## Exercise details
Restrict the output to the lines below starting at the one that contains "Sc6Ge7Br in Cmcm, no." and ending at the one that contains "terbium(III) hydroxide in", and restate them word for word, both ends included.

## Stored data entries

****

Task: estimate the ML-r2SCAN result for a neutral La vacancy defect (VLa) in Re₃Zn₂Mn₂LaGe₆ (I4/mmm) (La-rich conditions).
Answer: formation energy E_f 3.9 eV

Task: estimate the ML-r²SCAN+rVV10 result for MoGa₂Se₃Br₃ (P-1).
Answer: effective mass of holes 5 m_e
Estimates, from a fitted model

SnW3's room-temperature ML-estimated modulus of elasticity is 340 GPa. MoFe₂In₄'s room-temperature ML-estimated modulus of elasticity is 135 GPa. VFP's room-temperature ML-estimated modulus of elasticity is 170 GPa. Zr0.73Mn2.27's room-temperature ML-estimated modulus of elasticity is 190 GPa.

Learned estimates of DFT results for possibly hypothetical materials (not calculations).

crystal; method; remark; n-type Schottky barrier height [eV]
P42/mnm V8N(100) on Pnma CaZrO3(100); ML-r2SCAN+rVV10 with HSE06 band edges; this method failed a lab check; 1.0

ML-r²SCAN gives Nb3Ta2Pt in Cmmm a ρ × λ (best axis) of 9.1 ×10⁻¹⁶ Ω m².
ML-r²SCAN gives orthorhombic Al6GaSi2Pd3Rh5 in Pmm2, No. 25 a colour parameter L* of 73.2.
ML-r²SCAN predicts that tetragonal TiCoPt2 in P4/mmm, No. 123 has a −ε′/ε″ (633 nm) of 0.00.
ML-r²SCAN gives tetragonal MnTiC2 in I41/amd, No. 141 a current spin polarisation P of -5 %.
ML-HSE06 predicts that monoclinic NaTlO in C2/m, No. 12 has an estimated smallest valence-to-conduction band separation at the same k-point of 2.35 eV.
ML-r²SCAN + SOC predicts that monoclinic Se5H5AgO4 in P21, No. 4 has a conduction-band spin splitting Δ_c of 6.8 meV.
ML-r²SCAN gives tetragonal SrY5Hf2MnIn3 in P-421m, No. 113 a magnetic moment per atom of 0.001 Bohr magnetons per atom.
ML-r²SCAN+U shifted to the HSE06 gap predicts that rhombohedral Cr2Fe2W5O20 in R-3m, No. 166 has a birefringence value (Δn) at λ = 589 nm of 0.099.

BaY5S6 in C2/m, no. 12 by ML-DFT-r2SCAN -> incompressibility 87 GPa
Ca5Ni2Ir3 in Cmcm, no. 63 by ML-DFT-r2SCAN -> E_f -0.32 eV per atom
GeSbTeSe glass (atomic ratio Ge:Sb:Te:Se = 17:38:25:20) by ML-r²SCAN+rVV10 (remark: a learned potential made the glass) -> elastic modulus (E) 24.9 GPa
ZrPt6Sn in P4/mmm, no. 123 by ML-DFT-r2SCAN -> elastic shear modulus 80 GPa
K3AcLa5At3S9 in I-4m2, no. 119 by ML-r²SCAN+rVV10 -> effective mass of electrons 0.82 m₀
Sc2EuAlO6 in P21/c, no. 14 by ML-DFT-HSE06 -> high-frequency dielectric constant 4.04
trigonal HfSe2(0001) on tetragonal BaSrTi2O6(100) [perovskite (110)] by ML-r²SCAN+rVV10 (remark: this method failed a lab check) -> W_sep 0.34 J/m2
Sc6Ge7Br in Cmcm, no. 63, (111) slab by ML-RPBE -> N adsorption energy (RPBE) -0.60 eV
GeSiSeS glass (atomic ratio Ge:Si:Se:S = 43:11:31:15) by ML-DFT-HSE06 (remark: a learned potential made the glass) -> predicted energy gap excluding band tails 1.86 eV
MgTaNb2 in Pm, no. 6, (101) slab by ML-DFT-r2SCAN -> vacuum work function 3.80 eV
SiFe2Cu6 in C2/m, no. 12 by ML-r²SCAN+rVV10 -> plasma frequency 4.50 eV
rubidium perchlorate in P6222, no. 180 by ML-DFT-HSE06 -> predicted band gap E_g 7.61 eV
terbium(III) hydroxide in P63/m, no. 176, (0001) slab, from the bulk band edges by ML-DFT-HSE06 (remark: 4f levels left out) -> ionization potential 5.97 eV
cubic NaBr(100) on top of cubic Li2S(110) by ML-r²SCAN+rVV10 with HSE06 band edges -> valence band offset of the film with respect to the substrate -1.33 eV
ScAlGeO5 in Pbam, no. 55 by ML-r²SCAN+rVV10 -> predicted band gap E_g 4.39 eV
Zn3Si2GeP6 in P42/m, no. 84, temperature: 300 by ML-DFT-r2SCAN -> isotope-pure κ_ph at room temperature, averaged over directions (BTE, r2SCAN) 17.3 W/(m·K)
amorphous Al96Fe4 oxide by ML-r²SCAN+rVV10 (remark: a learned potential made the glass) -> formation energy -3.18 eV per atom
Ca2Eu2MgC3P2 in Pnma, (010) surface by ML-RPBE -> *CO adsorption energy ΔE from RPBE -0.66 eV
V4Rh5Zn in P4/mmm by ML-DFT-r2SCAN -> incompressibility 222 GPa
Y2Si7C5N4F2 in Cmc21, no. 36, (021) slab by ML-DFT-r2SCAN -> ionization potential 4.93 eV
YBaSbO in P4/nmm, no. 129, (102) slab, from the bulk band edges by ML-DFT-HSE06 -> ionization potential 3.24 eV
Zr3GeN in Cmcm, no. 63, (130) slab by an ML model of the study of adsorption in HSE06 (starting from r²SCAN's structures) -> OH adsorption energy (HSE06) -2.46 eV
Rb2PuO3 in C2/c by ML-DFT-r2SCAN (remark: without LO-TO splitting) -> ω_max(Γ) 560 1/cm
La5NSe4 in I4/mmm by ML-r²SCAN+rVV10 -> plasma frequency 3.88 eV
amorphous SiO2/HfO2 with an oxide layer of 75% Ga and 25% Na by ML-DFT-r2SCAN (remark: a learned potential made the glass; this method failed a lab check; the HfO2 is largely crystalline) -> ΔVt -0.476 V
Mo2SeS3 in P21/m, no. 11, (100) slab by an ML model of the study of adsorption in HSE06 (starting from r²SCAN+rVV10's structures) -> HSE06 ΔE_ads(O) 2.48 eV
BaLa2Te4 in Pnma, no. 62 by ML-DFT-r2SCAN -> predicted band gap E_g 1.30 eV
GeTe glass (atomic ratio Ge:Te = 87:13) by ML-DFT-HSE06 (remark: a learned potential made the glass) -> predicted energy gap excluding band tails 1.41 eV
trigonal MgCl2(0001) on rhombohedral KErTe2(10-14) by ML-r²SCAN+rVV10 (remark: this method failed a lab check) -> W_sep 0.18 J/m2
BaGe6 on a diamond(110) substrate by ML-r²SCAN with HSE06 band edges (remark: this method failed a lab check) -> n-type Schottky barrier 4.20 eV
AlAsSi in P2/m, no. 10 by ML-DFT-HSE06 -> predicted band gap E_g 1.43 eV
TiIr3 on AlGaAs2(110) by ML-DFT-r2SCAN -> interface energy E_int 0.78 J/m2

Estimates, from a fitted model

ML-estimated formation energy [eV atom⁻¹]
beryllium germanide (BeGe) 0.02
Fe2O5Se -1.39
RbH2ClO -1.49
cesium potassium erbium chloride (Cs2KErCl6) -2.51
KIF4 -2.00
HBi 0.15
Sb2H 0.12
NiAsH3O5 -1.26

****

## Written answer
Sc6Ge7Br in Cmcm, no. 63, (111) slab by ML-RPBE -> N adsorption energy (RPBE) -0.60 eV
GeSiSeS glass (atomic ratio Ge:Si:Se:S = 43:11:31:15) by ML-DFT-HSE06 (remark: a learned potential made the glass) -> predicted energy gap excluding band tails 1.86 eV
MgTaNb2 in Pm, no. 6, (101) slab by ML-DFT-r2SCAN -> vacuum work function 3.80 eV
SiFe2Cu6 in C2/m, no. 12 by ML-r²SCAN+rVV10 -> plasma frequency 4.50 eV
rubidium perchlorate in P6222, no. 180 by ML-DFT-HSE06 -> predicted band gap E_g 7.61 eV
terbium(III) hydroxide in P63/m, no. 176, (0001) slab, from the bulk band edges by ML-DFT-HSE06 (remark: 4f levels left out) -> ionization potential 5.97 eV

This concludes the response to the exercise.